> **TASK TO CARRY OUT**
Could you show all lines in the entries below that contain the string "aluminum"?

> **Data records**
Content starts

Estimates, from a fitted model

# ML-estimated Debye temperature [kelvin]; ML-estimated Youngs modulus [gigapascals]; ML-estimated thermal conductivity λ [W/(m K)]
AuPt$_{2}$, 219, 153, 65
O$_{0.92}$S$_{0.08}$, 200, 12.5, 1.83
Ba3In0.32Co1.68O6, 304, 95, 1.61
LaPt2P2, 275, 162, 14.0
Ag3SbS4, 180, 31.9, 0.487
SrNi$_{2}$Pb$_{2}$, 168, 55, 17.1
AuBi, 123, 46.9, 29.0
Hg(SbS$_{3}$)$_{2}$, 194, 38.7, 1.36
YTe2 [Pmn21], 226, 75, 17.9
BSmNiN, 436, 205, 20.9
Pb$_{1.74}$Bi$_{0.26}$Pd, 157, 61, 13.7
Ta$_{0.87}$Fe$_{1.13}$, 367, 275, 6.5
La$_{3}$Co$_{2}$B$_{2}$N$_{3}$ [I4/mmm, No. 139], 365, 182, 12.3
SrScSn [I4/mmm, No. 139], 250, 76, 2.12
Pb$_{0.9}$Cd$_{0.1}$Te, 167, 58, 1.19
Ti$_{2}$Ir$_{3}$, 338, 285, 15.1
Tb$_{2}$NiS$_{2}$Te$_{2}$O$_{14}$, 351, 85, 1.71
Ni$_{2}$Au, 290, 156, 65
Gd$_{0.3}$Lu$_{0.7}$Co$_{2}$Ga$_{2}$C, 351, 179, 6.3
AsRuSi, 439, 241, 9.8
Au$_{0.4}$Mn$_{0.6}$, 268, 135, 34.5
BrMn$_{2}$, 224, 51, 3.07
W$_{4.9}$Mo$_{0.1}$SiB$_{2}$, 434, 430, 22.8
EuYbBaGe5N9, 444, 191, 6.3
MnNiP, 413, 198, 6.9
PtSiPd$_{2}$, 296, 180, 11.7
SrCdSn, 224, 65, 1.66
TiYb$_{2}$Sn, 198, 71, 1.90
FeAs$_{3}$, 407, 213, 6.1
Mn$_{0.998}$Ca$_{0.002}$O$_{2}$, 697, 256, 20.2
Hf2CoCaO6, 461, 216, 2.74
Mn$_{2}$GaRh, 362, 179, 8.0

According to ML-r²SCAN+rVV10, H$_{4}$O$_{3}$P$_{2}$ (space group P$\bar{4}$2$_{1}$m) has a c-axis hole mass m$_{h}$,c of 5.3 m_e.
At the ML-r²SCAN level, PdY$_{3}$Zn$_{8}$ (space group R3m) shows an absorptive part ε$_{2}$ of the interband dielectric function averaged from 800 to 2500 nm of 50.8.
At the ML-r²SCAN level, Co4Ir3 (space group Immm) shows a d ln μ/d ln V of the magnetic moment μ of 1.05.
At the ML-r²SCAN level, AuHf$_{2}$Sb$_{2}$V (space group P$\bar{1}$) shows a λ × ρ$_{0}$ of 39.6 ×10⁻¹⁶ Ω m².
{"formula": "Gd2H2I3Cl", "sg": "P3m1", "xc": "ML-r2SCAN+rVV10 shifted to the HSE06 gap", "coefficient of direct absorption for 589 nm light [per μm]": 0.0}
{"formula": "K2(SH)I", "sg": "P21/m", "xc": "ML-r2SCAN+rVV10 shifted to the HSE06 gap", "coefficient of direct absorption for 589 nm light [per μm]": 0.0}
{"formula": "trigonal K3GdAl2O6", "sg": "P-3m1", "xc": "ML-r2SCAN shifted to the HSE06 gap", "coefficient of direct absorption for 589 nm light [per μm]": 0.0}
{"formula": "Sr8P4OF2", "sg": "Pnma", "xc": "ML-r2SCAN+rVV10 shifted to the HSE06 gap", "coefficient of direct absorption for 589 nm light [per μm]": 1.8}
{"formula": "triclinic MgVP2O6", "sg": "P1", "xc": "ML-r2SCAN+rVV10 shifted to the HSE06 gap", "coefficient of direct absorption for 589 nm light [per μm]": 0.0}
{"formula": "orthorhombic In(N2H4)(PTe4)", "sg": "Pccn", "xc": "ML-r2SCAN shifted to the HSE06 gap", "coefficient of direct absorption for 589 nm light [per μm]": 13.5}
{"formula": "triclinic Sr3Ti2InSn2O12", "sg": "P-1", "xc": "ML-r2SCAN+U shifted to the HSE06 gap", "coefficient of direct absorption for 589 nm light [per μm]": 2.4}
{"formula": "K2Re3Se6", "sg": "C2/c", "xc": "ML-r2SCAN shifted to the HSE06 gap", "coefficient of direct absorption for 589 nm light [per μm]": 1.0}
{"formula": "tetragonal Tl2HfBrF5", "sg": "I4mm", "xc": "ML-r2SCAN+rVV10 shifted to the HSE06 gap", "coefficient of direct absorption for 589 nm light [per μm]": 0.0}
{"formula": "monoclinic Ca2S(SH)I", "sg": "C2/m", "xc": "ML-r2SCAN+rVV10 shifted to the HSE06 gap", "coefficient of direct absorption for 589 nm light [per μm]": 0.0}
{"formula": "SrSb2O4", "sg": "P21/c", "xc": "ML-r2SCAN shifted to the HSE06 gap", "coefficient of direct absorption for 589 nm light [per μm]": 0.0}
{"formula": "cubic LiCl", "sg": "Fm-3m", "xc": "ML-r2SCAN shifted to the HSE06 gap", "coefficient of direct absorption for 589 nm light [per μm]": 0.0}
At the ML-r²SCAN with HSE06 band edges level, the Pt₃Pb/germanium(110) interface (remark: this method failed a lab check) shows a barrier height ΦBn of 0.67 eV.

According to ML-r²SCAN with HSE06 band edges, LaC2 on Ge(111) (remark: this method failed a lab check) has a barrier height ΦBn of 0.41 eV.

At the ML-r²SCAN with HSE06 band edges level, the zirconium dodecaboride/gallium nitride (10-10) interface (remark: this method failed a lab check) shows a barrier height ΦBn of 0.62 eV.

At the ML-r²SCAN with HSE06 band edges level, the rhodium germanide/silicon(111) interface (remark: this method failed a lab check) shows a barrier height ΦBn of 0.60 eV.

At the ML-r²SCAN with HSE06 band edges level, the Ti₃Ga/zinc oxide (000-1) interface (remark: this method failed a lab check) shows a barrier height ΦBn of -0.17 eV.

According to ML-r²SCAN with HSE06 band edges, the CuAl/c-BN(001) interface (remark: this method failed a lab check) has a barrier height ΦBn of 2.92 eV.

According to ML-r²SCAN with HSE06 band edges, the Pd₅B₂/α-Ga₂O₃(0001) interface (remark: this method failed a lab check) has a barrier height ΦBn of 1.10 eV.

According to ML-r²SCAN with HSE06 band edges, the Rh₂Si/aluminum nitride (0001) interface (remark: this method failed a lab check) has a barrier height ΦBn of 2.70 eV.

At the ML-r²SCAN with HSE06 band edges level, the platinum ditelluride/cadmium selenide (0001) interface (remark: this method failed a lab check) shows a barrier height ΦBn of 0.11 eV.

At the ML-r²SCAN with HSE06 band edges level, the Zr₂Ag/silicon(001) interface, with S segregation (remark: this method failed a lab check) shows a barrier height ΦBn of 0.28 eV.

At the ML-r²SCAN with HSE06 band edges level, the HfGa₂/aluminum nitride (10-10) interface (remark: this method failed a lab check) shows a barrier height ΦBn of 2.40 eV.

At the ML-r²SCAN with HSE06 band edges level, La5Si3 on GaAs(110) (remark: this method failed a lab check) shows a barrier height ΦBn of 0.57 eV.

At the ML-r²SCAN with HSE06 band edges level, Ti3Ir on 4H-SiC(0001) (remark: this method failed a lab check) shows a barrier height ΦBn of 0.85 eV.

At the ML-r²SCAN with HSE06 band edges level, the TiCr₂/β-Ga₂O₃(100) interface (remark: this method failed a lab check) shows a barrier height ΦBn of 0.21 eV.

According to ML-r²SCAN with HSE06 band edges, the VNi₃/AlGaN₂(0001) interface (remark: this method failed a lab check) has a barrier height ΦBn of 1.64 eV.

At the ML-r²SCAN with HSE06 band edges level, the Nb₃Pt/AlGaN₂(10-10) interface (remark: this method failed a lab check) shows a barrier height ΦBn of 1.76 eV.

Content ends

> **RESULT**
According to ML-r²SCAN with HSE06 band edges, the Rh₂Si/aluminum nitride (0001) interface (remark: this method failed a lab check) has a barrier height ΦBn of 2.70 eV.
At the ML-r²SCAN with HSE06 band edges level, the HfGa₂/aluminum nitride (10-10) interface (remark: this method failed a lab check) shows a barrier height ΦBn of 2.40 eV.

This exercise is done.